Work to be completed:
Select all lines in the records that include "CCSD".

Available records:
First-principles data

We ran LDA (VWN) on ScPtPdIn (space group F-43m) and found that its density of states within about 0.2 eV of the Fermi energy is 0.482 states/eV per atom and its average Fermi velocity is 6.609 10⁵ m/s.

Calculated properties

formula, functional, remark, bond dissociation energy at 0 K [eV]
gas-phase dissociation TaCl4(OiPr) → TaCl3(OiPr) + Cl, B2GP-PLYP-D3(BJ)//ωB97X-D3(BJ), not checked against measurements, 4.04
SiF(OH)₃ → Si(OH)₃ + F (gas phase), CCSD(T)//ωB97X-D3(BJ), not checked against measurements, 7.10
the gas-phase dissociation InMe(SH) → In(SH) + CH3, CCSD(T)//ωB97X-D3(BJ), not checked against measurements, 0.76
the gas-phase dissociation FeCl2(CO) → FeCl(CO) + Cl, ωB97M-V//ωB97X-D3(BJ), not checked against measurements, 3.74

{"formula": "Y2Rh2Ir3B4", "sg": "No. 69", "xc": "r2SCAN", "elastic constant C44 [GPa]": 78.8, "elastic constant C55 [GPa]": 108, "elastic constant C66 [GPa]": 112}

Computed values

Formula & Space group & Case & Functional & Remark & Magnetization M [μ_B/atom] \\
\hline
CrMnCoSi & F-43m, #216 & - & TASK & - & 2.00 \\
KRhF6 & R-3m & - & DFT-r2SCAN & - & 0.25 \\
TaMnRuGa & F-43m, #216 & - & PBEsol+SOC & - & 0.23 \\
La2CoMnO6 & P21/c & (010) surface, 10.8 Å film & DFT-PBEsol & - & 0.45 \\
ScMn$_2$Al$_5$ & I4/mmm, #139 & (100) facet, thickness t = 5.9 Å & DFT-PBEsol & - & 0.70 \\
Mn$_2$Fe$_3$Al$_3$ & Immm, #71 & (010) facet, thickness t = 3.9 Å & DFT-r2SCAN & - & 1.23 \\
Cs2MnF2Cl4 & I4/mmm & (100) surface, 6.9 Å film & r2SCAN+rVV10 & - & 0.33 \\
Co3Cu & - & (11-20) film, about 7 Å thick ({110} on the underlying cubic axes) & BEEF-vdW & - & 1.24 \\
Na3CrO4 & I-42m & (100) surface, 12.5 Å film & GAM & - & 0.12 \\
Co$_3$NiCu$_3$ & R3m, #160 & (11-20) facet, thickness t = 3.7 Å & DFT-PBEsol & - & 0.89 \\
CrSnO$_4$ & I-4m2, #119 & (100) facet, thickness t = 3.8 Å & HISS & - & 0.33 \\
TaV$_3$Te$_8$ & R-3m, #166 & free-standing 2D crystal, 2-layer & DFT (LDA) & - & 0.33 \\
Ru$_2$Co$_3$ & - & (001) surface slab, ~13 Å thick ({110} of the parent cubic lattice), outermost Ru replaced by Cu & vdW-DF-C09 & - & 0.86 \\
wurtzite MnSe & - & (10-10) facet, thickness t = 7.2 Å & DFT-r2SCAN & not the ground state & 2.50 \\
La$_2$FeAlO$_6$ & I4/m, #87 & (100) facet, thickness t = 5.4 Å & DFT-r2SCAN & not the ground state & 0.50 \\
CoPt$_8$ & I4/mmm, #139 & (110) facet, thickness t = 17.5 Å & DFT-r2SCAN & - & 0.45 \\
GdPd2Si & Pnma & - & DFT-PBEsol & - & 1.78 \\
Hf5Mn4Fe & P4/mmm & - & DFT-PBEsol & - & 0.27 \\
NiAlS$_2$ & I-42d, #122 & (110) facet, thickness t = 7.3 Å & DFT-HSE06 & - & 0.25 \\
Cu3O2F2 & P21/c & - & MS-B86bl & - & 0.43 \\
Fe$_2$AlSi & P4/mmm, #123 & (110) facet, thickness t = 15.7 Å & DFT-r2SCAN & - & 0.27 \\
ZrFeSb & P6$_3$mc, #186 & - & DFT (LDA) & - & 0.31 \\
EuCdPb & P63mc & - & DFT-HSE06 & - & 2.34 \\
Co$_3$Pt$_2$Ni$_4$ & C2/m, #12 & (100) facet, thickness t = 11.4 Å & DFT-PBEsol & - & 1.01 \\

Output:
SiF(OH)₃ → Si(OH)₃ + F (gas phase), CCSD(T)//ωB97X-D3(BJ), not checked against measurements, 7.10
the gas-phase dissociation InMe(SH) → In(SH) + CH3, CCSD(T)//ωB97X-D3(BJ), not checked against measurements, 0.76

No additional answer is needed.